Work request:
Find the line containing "O 1.965 0 16.422" in the data below and repeat it, along with all later lines, exactly through the last one.

[Extracted information Boundary: Start]

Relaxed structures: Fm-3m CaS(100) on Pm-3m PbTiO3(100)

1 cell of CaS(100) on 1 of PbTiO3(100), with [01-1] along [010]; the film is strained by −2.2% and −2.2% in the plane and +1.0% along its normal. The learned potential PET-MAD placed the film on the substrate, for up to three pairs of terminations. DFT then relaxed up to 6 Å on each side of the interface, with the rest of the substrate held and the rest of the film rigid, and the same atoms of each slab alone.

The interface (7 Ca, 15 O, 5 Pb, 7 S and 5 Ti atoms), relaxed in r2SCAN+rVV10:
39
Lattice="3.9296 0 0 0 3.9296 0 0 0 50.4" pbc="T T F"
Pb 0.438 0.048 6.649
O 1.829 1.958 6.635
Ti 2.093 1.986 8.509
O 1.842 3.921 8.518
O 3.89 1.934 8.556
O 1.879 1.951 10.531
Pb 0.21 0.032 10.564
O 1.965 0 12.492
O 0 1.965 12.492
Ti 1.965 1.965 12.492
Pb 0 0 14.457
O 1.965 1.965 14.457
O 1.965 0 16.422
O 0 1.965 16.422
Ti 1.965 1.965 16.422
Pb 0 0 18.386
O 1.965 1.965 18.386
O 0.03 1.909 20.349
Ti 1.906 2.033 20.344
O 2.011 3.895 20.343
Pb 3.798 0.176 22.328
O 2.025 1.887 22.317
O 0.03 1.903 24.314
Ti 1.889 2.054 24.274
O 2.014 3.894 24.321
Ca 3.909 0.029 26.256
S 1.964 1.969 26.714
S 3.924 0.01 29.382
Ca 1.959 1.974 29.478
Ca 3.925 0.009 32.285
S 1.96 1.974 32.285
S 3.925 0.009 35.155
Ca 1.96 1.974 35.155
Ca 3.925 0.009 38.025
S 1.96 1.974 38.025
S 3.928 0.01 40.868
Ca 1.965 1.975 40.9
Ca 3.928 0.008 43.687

[Extracted information Boundary: End]

Response to this task:
O 1.965 0 16.422
O 0 1.965 16.422
Ti 1.965 1.965 16.422
Pb 0 0 18.386
O 1.965 1.965 18.386
O 0.03 1.909 20.349
Ti 1.906 2.033 20.344
O 2.011 3.895 20.343
Pb 3.798 0.176 22.328
O 2.025 1.887 22.317
O 0.03 1.903 24.314
Ti 1.889 2.054 24.274
O 2.014 3.894 24.321
Ca 3.909 0.029 26.256
S 1.964 1.969 26.714
S 3.924 0.01 29.382
Ca 1.959 1.974 29.478
Ca 3.925 0.009 32.285
S 1.96 1.974 32.285
S 3.925 0.009 35.155
Ca 1.96 1.974 35.155
Ca 3.925 0.009 38.025
S 1.96 1.974 38.025
S 3.928 0.01 40.868
Ca 1.965 1.975 40.9
Ca 3.928 0.008 43.687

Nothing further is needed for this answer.